▶ Assigned task:
Each entry shown below is to be reproduced exactly.

Stored data entries:

● ● ● ● ●

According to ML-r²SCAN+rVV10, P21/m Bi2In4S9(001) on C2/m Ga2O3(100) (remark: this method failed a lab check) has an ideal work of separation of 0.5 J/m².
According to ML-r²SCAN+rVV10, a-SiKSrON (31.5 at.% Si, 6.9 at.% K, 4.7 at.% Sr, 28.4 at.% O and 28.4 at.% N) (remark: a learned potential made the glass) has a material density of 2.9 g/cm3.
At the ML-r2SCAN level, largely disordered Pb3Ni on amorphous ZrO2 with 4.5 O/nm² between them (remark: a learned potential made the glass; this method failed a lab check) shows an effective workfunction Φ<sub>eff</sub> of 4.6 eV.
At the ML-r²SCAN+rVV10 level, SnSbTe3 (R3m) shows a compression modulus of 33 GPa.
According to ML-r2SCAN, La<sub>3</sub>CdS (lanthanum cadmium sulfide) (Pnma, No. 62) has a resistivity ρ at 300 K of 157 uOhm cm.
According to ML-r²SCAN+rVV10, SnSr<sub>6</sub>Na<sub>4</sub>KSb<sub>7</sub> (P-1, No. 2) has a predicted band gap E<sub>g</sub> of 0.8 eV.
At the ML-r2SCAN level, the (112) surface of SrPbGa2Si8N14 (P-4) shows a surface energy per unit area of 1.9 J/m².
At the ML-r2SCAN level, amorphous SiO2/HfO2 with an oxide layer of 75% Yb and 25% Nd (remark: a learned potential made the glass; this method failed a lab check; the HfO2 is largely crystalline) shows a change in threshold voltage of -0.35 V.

● ● ● ● ●

▶ Reply:
According to ML-r²SCAN+rVV10, P21/m Bi2In4S9(001) on C2/m Ga2O3(100) (remark: this method failed a lab check) has an ideal work of separation of 0.5 J/m².
According to ML-r²SCAN+rVV10, a-SiKSrON (31.5 at.% Si, 6.9 at.% K, 4.7 at.% Sr, 28.4 at.% O and 28.4 at.% N) (remark: a learned potential made the glass) has a material density of 2.9 g/cm3.
At the ML-r2SCAN level, largely disordered Pb3Ni on amorphous ZrO2 with 4.5 O/nm² between them (remark: a learned potential made the glass; this method failed a lab check) shows an effective workfunction Φ<sub>eff</sub> of 4.6 eV.
At the ML-r²SCAN+rVV10 level, SnSbTe3 (R3m) shows a compression modulus of 33 GPa.
According to ML-r2SCAN, La<sub>3</sub>CdS (lanthanum cadmium sulfide) (Pnma, No. 62) has a resistivity ρ at 300 K of 157 uOhm cm.
According to ML-r²SCAN+rVV10, SnSr<sub>6</sub>Na<sub>4</sub>KSb<sub>7</sub> (P-1, No. 2) has a predicted band gap E<sub>g</sub> of 0.8 eV.
At the ML-r2SCAN level, the (112) surface of SrPbGa2Si8N14 (P-4) shows a surface energy per unit area of 1.9 J/m².
At the ML-r2SCAN level, amorphous SiO2/HfO2 with an oxide layer of 75% Yb and 25% Nd (remark: a learned potential made the glass; this method failed a lab check; the HfO2 is largely crystalline) shows a change in threshold voltage of -0.35 V.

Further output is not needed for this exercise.